**What the exercise asks**:
In the entries below, find the line with "Te 11.52 1.321 22.217" and the line with "Cd 13.859 5.327 0.469". Return those two lines and all lines between them, exactly.

Stored data:
'''
Te -2.47 5.444 0.058
Te -2.371 9.6 0.228
Te -2.239 13.835 0.277
Te 5.998 9.623 0.413
Te 5.912 13.96 0.368
In -3.944 7.502 1.301
In -3.637 16.064 1.32
In -3.816 11.744 1.358
In 4.36 16.069 1.448
In 4.514 11.781 1.509
Te -0.105 7.442 3.736
Te -0.104 11.784 3.724
Te -0.105 16.099 3.706
Te 0.092 20.577 3.818
Te 0.154 2.964 3.85
Te -4.302 7.684 4.001
Te -4.286 11.616 4.044
Te -4.176 16.033 3.976
Te 3.989 16.162 4.129
Te 3.974 11.769 4.166
Ti -6.289 9.614 4.873
Bi 1.673 13.956 4.942
Bi 1.691 5.291 5.021
Bi 1.665 9.612 4.997
Bi 1.684 18.26 4.971
Bi -1.777 7.441 6.243
Bi -1.781 11.749 6.238
Bi -1.694 20.348 6.224
Bi -1.756 16.055 6.257
Bi 6.469 15.955 6.458
Te -4.279 9.566 6.954
Te -4.104 13.879 7.082
Te 4.038 9.618 7.247
Te 4.067 13.869 7.213
Te 4.063 18.061 7.201
Te 0.186 22.426 7.391
Te -0.094 9.605 7.545
Te -0.016 13.886 7.486
Te -0.024 18.176 7.54
Te -0.061 5.337 7.56
In -5.039 9.671 9.578
In -4.858 13.942 9.679
In 3.411 18.2 9.824
In 3.438 9.643 9.889
In 3.5 13.927 9.859
Te -6.437 11.834 10.75
Te 1.849 7.567 10.989
Te 1.995 11.815 10.995
Te 1.996 16.042 10.986
Te 1.824 20.266 10.953

Ti in place of one Bi atom (Bi9In10Te30Ti, charge -1, atomic moments summing to 1.6 μB), loosely relaxed in HSE06:
50
Lattice="-8.1333 8.5592 -0.211 -0.2122 4.2796 11.2129 8.1333 12.8389 0.211" pbc="T T T"
Te -2.374 5.412 0.04
Te -2.283 9.609 0.21
Te -2.23 13.862 0.209
Te 5.99 9.623 0.375
Te 5.936 13.94 0.371
In -3.806 7.482 1.306
In -3.637 16.065 1.297
In -3.732 11.753 1.359
In 4.527 11.767 1.513
In 4.427 16.074 1.467
Te -0.122 7.46 3.704
Te -0.109 11.794 3.706
Te -0.111 16.106 3.679
Te 0.084 3.008 3.813
Te 0.05 20.536 3.807
Te -4.19 16.041 3.943
Te -4.283 7.643 3.966
Te -4.261 11.675 4.013
Te 3.997 16.166 4.128
Te 3.973 11.79 4.158
Ti -6.268 9.633 4.901
Bi 1.67 13.968 4.927
Bi 1.661 18.279 4.942
Bi 1.622 5.286 4.974
Bi 1.651 9.616 4.976
Bi -1.839 7.436 6.21
Bi -1.822 11.75 6.208
Bi -1.783 16.05 6.224
Bi -1.671 20.343 6.218
Bi 6.487 15.963 6.45
Te -4.227 9.558 6.969
Te -4.121 13.87 7.063
Te 3.993 9.584 7.229
Te 4.033 13.868 7.187
Te 4.032 18.085 7.21
Te -0.066 5.349 7.541
Te -0.114 9.594 7.497
Te -0.034 13.899 7.457
Te -0.047 18.153 7.523
Te 0.074 22.421 7.466
In -4.969 9.662 9.581
In -4.783 13.937 9.679
In 3.48 13.931 9.83
In 3.424 18.208 9.832
In 3.404 9.627 9.864
Te -6.334 11.828 10.776
Te 1.894 7.529 11.021
Te 1.984 11.81 10.98
Te 2.001 16.05 10.99
Te 1.872 20.287 10.983

W in place of one In atom (Bi10In9Te30W, charge +3), loosely relaxed in r2SCAN+rVV10:
50
Lattice="-8.1333 8.5592 -0.211 -0.2122 4.2796 11.2129 8.1333 12.8389 0.211" pbc="T T T"
Te -2.113 5.412 0.154
Te -2.073 9.648 0.192
Te -2.157 13.899 0.199
Te 5.983 9.619 0.35
Te 6.046 13.888 0.363
In -3.648 16.058 1.298
In -3.579 7.622 1.424
In -3.597 11.772 1.384
In 4.506 11.741 1.496
In 4.632 15.979 1.58
Te -0.224 3.238 3.547
Te -0.304 20.252 3.531
Te -0.1 7.458 3.55
Te -0.107 11.772 3.557
Te -0.236 16.007 3.635
Te -4.25 7.482 4.032
Te -4.203 11.633 4.031
Te -4.194 16.041 3.969
Te 3.911 11.782 4.152
Te 3.89 16.168 4.16
Bi -6.716 9.581 4.508
Bi 1.658 5.304 4.865
Bi 1.67 9.608 4.9
Bi 1.629 13.919 4.891
Bi 1.443 18.189 4.911
Bi -1.654 7.429 6.14
Bi -1.646 11.778 6.145
Bi -1.932 20.31 6.229
Bi -1.835 15.99 6.261
Bi 6.312 16.08 6.411
Te -4.177 13.614 7.029
Te 3.92 18.428 7.194
Te 3.913 9.546 7.287
Te 3.984 13.984 7.251
Te -0.042 22.473 7.415
Te -0.01 5.362 7.5
Te 0.004 13.853 7.514
Te -0.133 18.156 7.542
Te -0.087 9.596 7.575
Te -4.285 9.657 7.791
In -4.566 14.091 9.647
In 3.533 18.09 9.828
In 3.384 13.917 9.904
In 3.385 9.652 9.959
W -4.657 9.667 10.2
Te -6.098 11.76 10.772
Te -6.189 16.015 10.899
Te 1.92 16.118 11.024
Te 2.046 20.412 10.994
Te 1.889 11.802 11.055

W in place of one In atom (Bi10In9Te30W, charge +1, atomic moments summing to 1.7 μB), loosely relaxed in r2SCAN+rVV10:
50
Lattice="-8.1333 8.5592 -0.211 -0.2122 4.2796 11.2129 8.1333 12.8389 0.211" pbc="T T T"
Te -2.165 5.396 0.087
Te -1.998 9.697 0.212
Te -2.151 13.94 0.159
Te 5.938 9.653 0.31
Te 5.947 13.916 0.301
In -3.569 11.791 1.35
In -3.662 16.075 1.259
In -3.464 7.594 1.434
In 4.477 16.045 1.414
In 4.455 11.776 1.461
Te -0.132 3.177 3.63
Te -0.159 11.77 3.649
Te -0.195 16.067 3.609
Te -0.159 20.357 3.604
Te -0.183 7.445 3.722
Te -4.217 16.045 3.918
Te -4.165 11.709 4.005
Te -4.168 7.527 4.065
Te 3.927 11.799 4.123
Te 3.925 16.128 4.062
Bi -6.571 9.609 4.73
Bi 1.621 13.943 4.889
Bi 1.574 18.195 4.913
Bi 1.647 5.298 4.954
Bi 1.64 9.622 4.958
Bi -1.841 16.038 6.23
Bi -1.854 20.311 6.234
Bi -1.741 7.435 6.335
Bi -1.736 11.771 6.264
Bi 6.291 16.021 6.441
Te -4.124 13.843 7.05
Te 3.953 13.887 7.214
Te 3.964 18.156 7.213
Te 3.97 9.588 7.256
Te -4.221 9.668 7.459
Te -0.031 13.908 7.52
Te -0.075 18.177 7.537
Te -0.031 5.28 7.573
Te -0.002 9.624 7.594
Te -0.118 22.452 7.56
In -4.564 13.921 9.728
In 3.355 18.148 9.846
W -4.676 9.592 9.942
In 3.386 9.609 9.915
In 3.329 13.925 9.864
Te -6.021 11.705 10.864
Te -6.154 15.985 10.874
Te 1.878 20.412 10.882
Te 1.88 11.762 11.01
Te 1.84 16.062 11.024

W in place of one In atom (Bi10In9Te30W, charge -1, atomic moments summing to 1.7 μB), loosely relaxed in r2SCAN+rVV10:
50
Lattice="-8.1333 8.5592 -0.211 -0.2122 4.2796 11.2129 8.1333 12.8389 0.211" pbc="T T T"
Te -2.342 9.554 0.041
Te -2.066 13.918 0.16
Te 5.73 14.102 0.318
Te 6.081 9.768 0.437
In -4.094 7.469 1.132
In -3.631 11.755 1.187
In -3.475 16.11 1.3
In 4.066 16.186 1.359
In 4.509 11.892 1.537
Te 0.015 11.749 3.662
Te -0.017 15.997 3.74
Te -0.07 7.488 3.773
Te -0.082 3.184 3.867
Te -4.014 7.368 3.935
Te -4.057 11.814 3.877
Te -4.067 16.053 3.948
Te -0.043 20.214 3.862
Te 4.067 16.017 4.104
Te 4.116 11.766 4.228
Bi -6.17 9.569 4.698
Bi 1.751 5.323 5.033
Bi 1.77 9.623 4.988
Bi 1.822 13.885 4.987
Bi 1.877 18.112 5.065
Bi -1.654 11.737 6.241
Bi -1.718 7.497 6.333
Bi -1.683 15.955 6.302
Bi -1.575 20.178 6.45
Bi 6.507 16.085 6.683
Te -4.054 13.825 7.035
Te -4.184 9.646 7.102
Te 4.123 9.558 7.281
Te 4.178 13.854 7.326
Te 4.117 18.146 7.348
Te 0.047 9.66 7.609
Te 0.046 13.817 7.61
Te 0.056 5.448 7.672
Te 0.093 18.007 7.71
Te 0.266 22.415 7.701
W -5.742 9.625 9.264
In -4.975 13.895 9.613
In 3.484 9.694 9.917
In 3.031 18.285 9.884
In 3.511 14.028 9.952
Te -3.333 9.653 10.631
Te -6.66 11.757 10.573
Te 1.875 7.615 10.999
Te 1.418 20.439 10.966
Te 2.052 11.847 11.063
Te 1.866 15.995 11.164

W in place of one In atom (Bi10In9Te30W, charge -3), loosely relaxed in r2SCAN+rVV10:
50
Lattice="-8.1333 8.5592 -0.211 -0.2122 4.2796 11.2129 8.1333 12.8389 0.211" pbc="T T T"
Te -2.056 13.929 0.114
Te 6.004 9.878 0.45
Te 5.438 14.244 0.387
In -4.399 7.533 1.04
In -3.575 11.711 1.126
In -3.416 16.133 1.268
In 4.366 11.977 1.523
In 3.582 16.276 1.47
Te 0.04 3.267 3.726
Te 0.045 7.522 3.78
Te 0.124 11.742 3.751
Te -3.87 11.866 3.828
Te 0.209 15.93 3.782
Te 0.126 20.092 3.795
Te -3.849 7.311 3.852
Te -3.947 16.119 3.927
Te 4.192 11.723 4.242
Te 4.227 15.902 4.257
Bi -6.025 9.581 4.494
Bi 1.903 5.33 4.984
Bi 1.841 9.616 5.094
Bi 2.016 13.83 5.144
Bi 2.173 18.092 5.171
Bi -1.576 15.866 6.238
Bi -1.716 7.438 6.275
Bi -1.569 11.715 6.294
Bi -1.391 20.093 6.342
Bi 6.514 16.102 6.458
Te -4.243 9.71 7.046
Te -3.931 13.836 7.002
Te -3.968 17.999 7.14
Te 0.351 22.403 7.398
Te 4.299 13.777 7.457
Te 4.252 18.129 7.517
Te 0.177 5.428 7.573
Te 0.053 9.587 7.677
Te 0.099 13.79 7.703
Te 0.219 17.967 7.731
W -5.871 9.625 9.178
In -5.21 13.974 9.468
In 3.417 9.683 9.938
In 2.685 18.396 9.863
In 3.403 14.06 9.994
Te -6.887 11.727 10.299
Te -3.625 9.644 10.648
Te 1.038 20.669 10.8
Te 2.039 11.834 11.14
Te -2.682 13.766 11.115
Te 1.825 7.678 11.151
Te 1.715 15.957 11.218

W in place of one In atom (Bi10In9Te30W, charge -2, atomic moments summing to 2.5 μB), loosely relaxed in r2SCAN+rVV10:
50
Lattice="-8.1333 8.5592 -0.211 -0.2122 4.2796 11.2129 8.1333 12.8389 0.211" pbc="T T T"
Te -2.425 9.572 -0.017
Te -2.167 13.915 0.102
Te 1.569 16.473 0.11
Te 5.644 14.097 0.199
Te 5.954 9.806 0.361
In -4.039 7.487 1.044
In -3.689 11.762 1.199
In -3.536 16.137 1.237
In 4.1 16.149 1.31
In 4.4 11.965 1.47
Te 0.059 7.442 3.636
Te 0.034 3.202 3.724
Te 0.02 11.719 3.71
Te -4.075 7.445 3.787
Te 0.057 15.999 3.776
Te -4.018 11.745 3.903
Te -3.984 16.021 3.921
Te -0.022 20.201 3.932
Te 4.113 15.974 4.073
Te 4.166 11.766 4.198
Bi -6.234 9.582 4.834
Bi 1.851 5.302 4.975
Bi 1.837 9.596 4.974
Bi 1.905 13.838 5.028
Bi 2.007 18.096 5.071
Bi -1.687 7.28 6.126
Bi -1.576 11.646 6.288
Bi -1.653 15.868 6.251
Bi 6.422 16.222 6.41
Bi -1.453 20.185 6.543
Te -4.08 9.521 7.119
Te -4.043 13.776 7.067
Te 4.162 9.536 7.271
Te 4.188 13.895 7.317
Te 4.236 18.174 7.363
Te 0.116 9.538 7.549
Te 0.137 5.375 7.584
Te 0.08 13.775 7.626
Te 0.181 17.94 7.697
Te 0.306 22.449 7.812
W -5.571 9.608 9.302
In -5.158 13.935 9.546
In 2.571 18.507 9.732
In 3.34 9.719 9.854
In 3.345 14.113 9.896
Te -6.628 11.763 10.671
Te -3.128 9.677 10.766
Te 1.961 11.887 11.044
Te 1.798 7.634 11.055
Te 1.731 16.028 11.207

W in place of one In atom (Bi10In9Te30W, atomic moments summing to 2.5 μB), loosely relaxed in r2SCAN+rVV10:
50
Lattice="-8.1333 8.5592 -0.211 -0.2122 4.2796 11.2129 8.1333 12.8389 0.211" pbc="T T T"
Te -2.355 9.501 0.109
Te -2.074 13.85 0.178
Te 5.805 14.051 0.331
Te 6.069 9.703 0.413
In -4.071 7.444 1.138
In -3.671 11.727 1.232
In -3.494 16.057 1.289
In 4.11 16.115 1.373
In 4.507 11.837 1.505
Te -0.04 11.769 3.619
Te -0.095 7.484 3.71
Te -0.07 16.023 3.671
Te -4.146 7.459 3.878
Te -4.154 11.796 3.909
Te -4.104 16.064 3.937
Te -0.145 20.281 3.864
Te -0.173 3.214 3.96
Te 4.024 16.082 4.107
Te 4.059 11.787 4.192
Bi -6.324 9.595 4.796
Bi 1.734 9.643 4.924
Bi 1.783 13.918 4.923
Bi 1.729 5.364 5.041
Bi 1.757 18.143 4.995
Bi -1.675 11.762 6.204
Bi -1.689 7.529 6.293
Bi -1.699 15.976 6.269
Bi -1.668 20.207 6.48
Bi 6.484 16.106 6.803
Te -4.062 13.845 7.031
Te -4.199 9.623 7.094
Te 4.097 9.572 7.245
Te 4.138 13.882 7.279
Te 4.09 18.172 7.259
Te 0.023 9.676 7.573
Te 0.042 13.827 7.553
Te 0.049 5.529 7.707
Te 0.064 18.028 7.677
Te 0.193 22.426 7.837
W -5.647 9.64 9.313
In -4.932 13.895 9.614
In 3.505 9.662 9.902
In 3.505 13.973 9.918
In 3.199 18.255 9.854
Te -6.634 11.81 10.645
Te -3.227 9.647 10.749
Te 1.517 20.349 10.918
Te 1.882 7.586 10.982
Te 2.044 11.81 11.038
Te 1.901 16.02 11.063

W in place of one In atom (Bi10In9Te30W, charge +2, atomic moments summing to 1 μB), loosely relaxed in r2SCAN+rVV10:
50
Lattice="-8.1333 8.5592 -0.211 -0.2122 4.2796 11.2129 8.1333 12.8389 0.211" pbc="T T T"
Te -2.264 9.505 0.201
Te -2.063 13.868 0.213
Te -2.034 18.248 0.247
Te 5.897 14.052 0.421

Te 11.582 1.312 3.291
Te 4.613 5.343 3.308
Te 9.238 5.332 3.306
Te 2.308 9.377 3.326
Te 6.907 9.36 3.32
Te 0.002 13.299 3.311
Cd 2.317 -1.351 4.247
Cd 6.945 -1.351 4.246
Cd 0.002 2.686 4.243
Mg 13.852 2.653 4.239
Cd 9.239 -5.316 4.252
Mg 11.551 -1.325 4.251
Cd 4.625 2.667 4.259
Cd 9.264 2.654 4.254
Cd 2.295 6.688 4.251
Cd 6.931 6.68 4.264
Cd 11.561 6.662 4.255
Mg 4.614 10.666 4.251
Te 0 10.662 7.042
Te 9.235 -5.3 7.096
Te 2.316 -1.341 7.091
Te 6.96 -1.349 7.09
Te 11.523 -1.345 7.055
Te 0 2.667 7.083
Te 4.629 2.696 7.101
Te 9.248 2.697 7.098
Te 6.934 6.644 7.11
Te 2.333 6.658 7.097
Te 11.528 6.652 7.098
Te 4.619 10.669 7.052
Cd 11.543 -6.672 8.026
Cd 4.633 -2.673 8.049
Mg 9.25 -2.66 8.031
Cd 13.852 -2.658 8.025
Cd 2.319 1.334 8.035
Cd 6.939 1.331 8.033
Cd 11.555 1.327 8.03
Mg 4.626 5.342 8.019
Mg 9.238 5.34 8.027
Cd 13.858 5.324 8.037
Cd 2.309 9.339 8.038
Cd 6.928 9.333 8.03
Te 9.217 -2.646 10.834
Te 4.618 5.336 10.824
Te 9.239 5.335 10.832
Te 11.544 -6.675 10.869
Te 4.649 -2.685 10.893
Te 2.309 1.319 10.875
Te 6.938 1.3 10.878
Te 11.585 1.349 10.871
Te -0.001 5.338 10.866
Te 2.311 9.376 10.884
Te 6.897 9.356 10.873
Te 0 13.3 10.878
Cd 9.231 -5.322 11.797
Cd 13.858 -5.336 11.819
Cd 2.314 -1.355 11.823
Mg 6.934 -1.343 11.796
Cd 11.539 -1.332 11.804
Cd 4.627 2.671 11.8
Cd 9.246 2.666 11.806
Cd 2.319 6.685 11.799
Cd 6.928 6.672 11.798
Cd 11.55 6.657 11.822
Mg 0.007 10.662 11.816
Mg 4.613 10.674 11.805
Te 9.236 -5.332 14.634
Te 6.927 -1.334 14.597
Te 11.554 -1.331 14.64
Te 4.619 2.667 14.636
Te 9.274 2.684 14.646
Te 2.313 6.676 14.637
Te 6.929 6.677 14.634
Te 0.001 10.708 14.619
Te 4.586 10.697 14.61
Te 13.856 -5.371 14.657
Te 2.273 -1.358 14.667
Te 11.577 6.646 14.664
Mg 13.855 -8.012 15.576
Cd 6.915 -3.999 15.584
Cd 11.553 -4.002 15.592
Cd 4.608 -0.014 15.567
Cd 9.23 0.002 15.58
Cd 2.301 4.003 15.583
Cd 6.937 4.001 15.575
Mg 11.565 3.996 15.57
Cd 0.002 8.029 15.579
Cd 4.623 8.028 15.587
Cd 9.254 7.999 15.582
Mg 2.301 11.998 15.573
Te 13.848 -8.004 18.377
Te 6.961 -4.018 18.426
Te 11.521 -3.978 18.43
Te 4.611 -0.009 18.406
Te 9.238 -0.038 18.419
Te 2.303 4.011 18.419
Te 6.925 4.004 18.411
Te 11.547 3.991 18.371
Te 0.031 8.023 18.42
Te 9.214 8.026 18.423
Te 4.626 8.051 18.43
Te 2.31 11.966 18.373
Cd 4.619 -2.69 19.336
Cd 6.93 1.327 19.346
Cd 9.248 5.341 19.343
Cd 4.618 5.362 19.349
Mg 2.317 9.342 19.345
Cd 0.004 13.328 19.331
Cd 11.549 -6.662 19.365
Mg 9.229 -2.671 19.366
Cd 13.85 -2.655 19.372
Cd 2.296 1.33 19.355
Cd 11.548 1.327 19.352
Mg 6.928 9.344 19.353
Te 2.315 9.334 22.143
Te 11.556 -6.632 22.207
Te 4.623 -2.674 22.176
Te 9.276 -2.69 22.169
Te 13.828 -2.681 22.216
Te 6.925 1.326 22.182
Te 11.55 1.287 22.192
Te 2.271 1.351 22.194
Te 4.618 5.346 22.188
Te 9.245 5.334 22.18
Te 13.858 5.327 22.169
Te 6.974 9.357 22.155

The alloy (54 Cd, 18 Mg and 72 Te atoms), relaxed in r2SCAN:
144
Lattice="13.8613 -8.0028 0 0 16.0056 0 -2.3102 1.3338 22.6497" pbc="T T T"
Cd 11.558 -6.653 0.461
Mg 9.247 -2.661 0.472
Cd 2.308 1.336 0.46
Cd 6.953 1.313 0.461
Mg 11.542 1.32 0.484
Mg -0.005 5.344 0.483
Cd 4.611 5.336 0.473
Cd 9.246 5.327 0.478
Cd 2.293 9.342 0.487
Cd 6.936 9.354 0.474
Cd -0.001 13.327 0.468
Cd 4.635 13.321 0.473
Te 11.553 -6.668 3.299
Te 9.277 -2.649 3.274
Te 2.307 1.33 3.297
Te 6.94 1.325 3.299
Te 11.582 1.313 3.288
Te 4.614 5.346 3.311
Te 9.236 5.332 3.316
Te -0.028 5.362 3.286
Te 2.305 9.379 3.33
Te 6.902 9.362 3.314
Te -0.001 13.301 3.308
Te 4.63 13.301 3.313
Cd 9.238 -5.322 4.24
Cd 6.942 -1.349 4.248
Mg 11.55 -1.326 4.24
Cd 0.002 2.686 4.243
Cd 4.624 2.666 4.239
Cd 2.294 6.686 4.248
Cd 11.56 6.667 4.248
Mg -0.014 10.66 4.237
Cd 2.313 14.66 4.235
Cd 9.262 2.653 4.251
Cd 6.929 6.684 4.264
Mg 4.612 10.667 4.254
Te 11.521 -1.318 7.039
Te -0.007 10.675 7.038
Te 2.312 -1.334 7.074
Te 6.961 -1.329 7.09
Te 9.243 2.634 7.092
Te 0.003 2.671 7.08
Te 4.627 2.668 7.074
Te 2.334 6.688 7.091
Te 6.933 6.703 7.108
Te 11.522 6.687 7.086
Te 4.621 10.634 7.053
Te 9.242 10.635 7.08
Cd 11.543 -3.99 8.011
Cd 4.63 -0.006 8.033
Mg 9.249 -0.008 8.022
Cd 2.314 4.009 8.033
Cd 6.941 4.012 8.023
Cd 11.551 4.006 8.026
Cd -0.013 8.002 8.007
Mg 4.625 8.005 8.022
Mg 9.237 8.001 8.03
Cd 2.315 11.992 8.015
Cd 6.927 11.991 8.014
Cd -0.005 16.002 8.037
Te 9.242 0.001 10.822
Te -0.003 8.008 10.85
Te 4.626 8.003 10.824
Te 9.272 7.983 10.834
Te 6.936 -4.005 10.857
Te 11.557 -4.005 10.853
Te 4.591 0.013 10.879
Te 2.332 3.978 10.876
Te 6.903 3.987 10.869
Te 11.55 4.04 10.869
Te 2.313 12.039 10.858
Te 0.001 15.968 10.883
Mg 2.313 -1.329 11.8
Cd 6.926 -1.325 11.794
Cd 11.546 -1.332 11.813
Cd 0.004 2.651 11.817
Mg 4.623 2.659 11.798
Cd 9.242 2.669 11.795
Cd 2.314 6.666 11.794
Cd 6.94 6.672 11.802
Mg 11.551 6.678 11.81
Cd 0.001 10.683 11.798
Cd 4.614 10.669 11.8
Cd 9.246 10.655 11.815
Te 2.283 -1.309 14.608
Te 6.931 -1.334 14.635
Te 4.617 2.666 14.603
Te 9.249 2.671 14.637
Te 2.307 6.666 14.634
Te 6.96 6.683 14.645
Te 11.551 6.706 14.617
Te 0.003 10.678 14.641
Te 4.618 10.677 14.64
Te 11.546 -1.366 14.653
Te -0.036 2.647 14.664
Te 9.266 10.648 14.661
Cd 6.944 -4.007 15.586
Mg 11.545 -4.008 15.567
Cd 4.612 0 15.586
Cd 9.244 0.002 15.594
Cd 2.299 3.988 15.572
Cd 6.924 4.001 15.58
Cd 11.554 4.028 15.583
Cd -0.009 8.005 15.583
Cd 4.624 8 15.577
Mg 9.252 7.997 15.562
Cd 2.312 12.029 15.592
Mg -0.006 15.999 15.559
Te 6.905 -3.981 18.426
Te 11.537 -4.002 18.37
Te 4.652 -0.018 18.427
Te 9.212 0.024 18.43
Te 2.3 3.99 18.409
Te 6.928 3.962 18.419
Te 11.581 4.023 18.423
Te -0.008 8.011 18.419
Te 4.614 8.003 18.413
Te 9.235 7.992 18.364
Te 2.315 12.052 18.434
Te 0.001 15.966 18.363
Cd 2.306 1.307 19.334
Cd 4.62 5.327 19.348
Cd 6.938 9.339 19.344
Cd 11.555 9.325 19.32
Mg 0.007 13.346 19.345
Mg 4.619 -2.661 19.355
Cd 9.24 -2.662 19.364
Mg 6.92 1.329 19.366
Cd 11.54 1.347 19.373
Cd -0.016 5.33 19.354
Cd 9.236 5.331 19.352
Cd 2.306 9.362 19.35
Te 0.006 13.338 22.144
Te 4.665 -2.645 22.156
Te 9.247 -2.628 22.206
Te 2.313 1.325 22.174
Te 6.969 1.31 22.169
Te 11.52 1.321 22.217
Te 4.616 5.328 22.185
Te 9.238 5.291 22.192
Te -0.038 5.355 22.192
Te 2.306 9.349 22.188
Te 6.935 9.334 22.181
Te 11.549 9.328 22.158

The alloy (54 Cd, 18 Mg and 72 Te atoms), relaxed in r2SCAN:
144
Lattice="13.8613 -8.0028 0 0 16.0056 0 0 -2.6676 22.6498" pbc="T T T"
Cd 11.556 -6.652 0.463
Cd 4.633 -2.683 0.472
Mg 9.248 -2.661 0.472
Mg 13.855 -2.656 0.483
Cd 2.308 1.336 0.463
Cd 6.951 1.315 0.461
Mg 11.541 1.321 0.481
Cd 4.609 5.337 0.475
Cd 9.245 5.329 0.479
Cd 13.859 5.327 0.469
Cd 2.293 9.344 0.483
Cd 6.936 9.356 0.473
Te 11.551 -6.671 3.302
Te 4.632 -2.707 3.311
Te 9.283 -2.651 3.274
Te 13.835 -2.64 3.285
Te 2.309 1.324 3.301
Te 6.94 1.323 3.299
Te 11.583 1.31 3.285
Te 4.613 5.342 3.313
Te 9.235 5.329 3.317
Te 2.309 9.378 3.325
Te 6.904 9.36 3.313
Te 0 13.3 3.309
Cd 9.237 -5.322 4.246
Cd 2.316 -1.351 4.241
Cd 6.946 -1.353 4.242
Mg 11.553 -1.325 4.244
Cd 0.002 2.686 4.236
Cd 4.625 2.662 4.245
Mg 13.851 2.655 4.229
Cd 2.295 6.688 4.248
Cd 9.264 2.648 4.25
Cd 6.928 6.683 4.263
Cd 11.559 6.662 4.251
Mg 4.615 10.665 4.252
Te 11.523 -1.312 7.045
Te 13.858 2.672 7.028
Te 9.237 -5.365 7.087
Te 2.316 -1.343 7.082
Te 6.966 -1.331 7.082
Te 9.246 2.631 7.09
Te 0.001 2.675 7.072
Te 4.627 2.665 7.081
Te 2.335 6.696 7.09
Te 6.93 6.706 7.106
Te 11.521 6.682 7.09
Te 4.623 10.636 7.051
Cd 13.858 -8.006 8.02
Cd 6.922 -4.01 8.027
Cd 11.544 -3.986 8.008
Cd 4.635 -0.011 8.033
Mg 9.248 -0.008 8.031
Cd 13.851 0.005 8.015
Cd 2.313 4.014 8.019
Cd 6.944 4.013 8.015
Cd 11.554 4.001 8.023
Mg 4.625 8.009 8.028
Mg 9.237 8.001 8.024
Cd 2.314 11.985 8.025
Te 9.21 -0.018 10.832
Te 4.622 8.044 10.831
'''
**Answer to this task**:
Te 11.52 1.321 22.217
Te 4.616 5.328 22.185
Te 9.238 5.291 22.192
Te -0.038 5.355 22.192
Te 2.306 9.349 22.188
Te 6.935 9.334 22.181
Te 11.549 9.328 22.158

The alloy (54 Cd, 18 Mg and 72 Te atoms), relaxed in r2SCAN:
144
Lattice="13.8613 -8.0028 0 0 16.0056 0 0 -2.6676 22.6498" pbc="T T T"
Cd 11.556 -6.652 0.463
Cd 4.633 -2.683 0.472
Mg 9.248 -2.661 0.472
Mg 13.855 -2.656 0.483
Cd 2.308 1.336 0.463
Cd 6.951 1.315 0.461
Mg 11.541 1.321 0.481
Cd 4.609 5.337 0.475
Cd 9.245 5.329 0.479
Cd 13.859 5.327 0.469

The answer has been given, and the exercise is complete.